▶ **ASSIGNMENT**: Go to the line containing "According to ML-r2SCAN, Ga3Al8La2Si7" in the records below. Repeat it and the lines after it exactly, all the way to the end.
====== DATASET ======
ML estimates

According to ML-r2SCAN, Fe3As2O8 (P2_1/c, No. 14) has an enthalpy of formation of -1.43 eV per atom.
According to ML-r2SCAN, NbTi4La3Ba3O18 (P-1, No. 2) has an enthalpy of formation of -3.48 eV per atom.
At the ML-r2SCAN level, Cu4Ti3Ge2 (P-62m, No. 189) shows an enthalpy of formation of -0.38 eV per atom.
According to ML-r2SCAN, HgHf2 (I4/mmm, No. 139) has an enthalpy of formation of -0.16 eV per atom.
At the ML-r2SCAN level, Al8Y (I4/mmm, No. 139) shows an enthalpy of formation of -0.10 eV per atom.
According to ML-HSEsol, In8HgCu7Te16 (I-4, No. 82) has an enthalpy of formation of -0.34 eV per atom.
According to ML-r2SCAN, Ga3Al8La2Si7 (Fmmm, No. 69) has an enthalpy of formation of -0.12 eV per atom.
According to ML-r2SCAN, In2AuY (I4/mmm, No. 139) has an enthalpy of formation of -0.62 eV per atom.
According to ML-r2SCAN, Ga4Fe8WV3 (Pm-3m, No. 221) has an enthalpy of formation of -0.09 eV per atom.
At the ML-r2SCAN level, SnNi8Cd2Ge (R3m, No. 160) shows an enthalpy of formation of -0.05 eV per atom.
At the ML-LDA level, Hf3TeSe2O3 (P3m1, No. 156) shows an enthalpy of formation of -2.42 eV per atom.
According to ML-r2SCAN, In12SbP3Ir2 (Cmmm, No. 65) has an enthalpy of formation of -0.16 eV per atom.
======
▶ **EXERCISE ANSWER**:
According to ML-r2SCAN, Ga3Al8La2Si7 (Fmmm, No. 69) has an enthalpy of formation of -0.12 eV per atom.
According to ML-r2SCAN, In2AuY (I4/mmm, No. 139) has an enthalpy of formation of -0.62 eV per atom.
According to ML-r2SCAN, Ga4Fe8WV3 (Pm-3m, No. 221) has an enthalpy of formation of -0.09 eV per atom.
At the ML-r2SCAN level, SnNi8Cd2Ge (R3m, No. 160) shows an enthalpy of formation of -0.05 eV per atom.
At the ML-LDA level, Hf3TeSe2O3 (P3m1, No. 156) shows an enthalpy of formation of -2.42 eV per atom.
According to ML-r2SCAN, In12SbP3Ir2 (Cmmm, No. 65) has an enthalpy of formation of -0.16 eV per atom.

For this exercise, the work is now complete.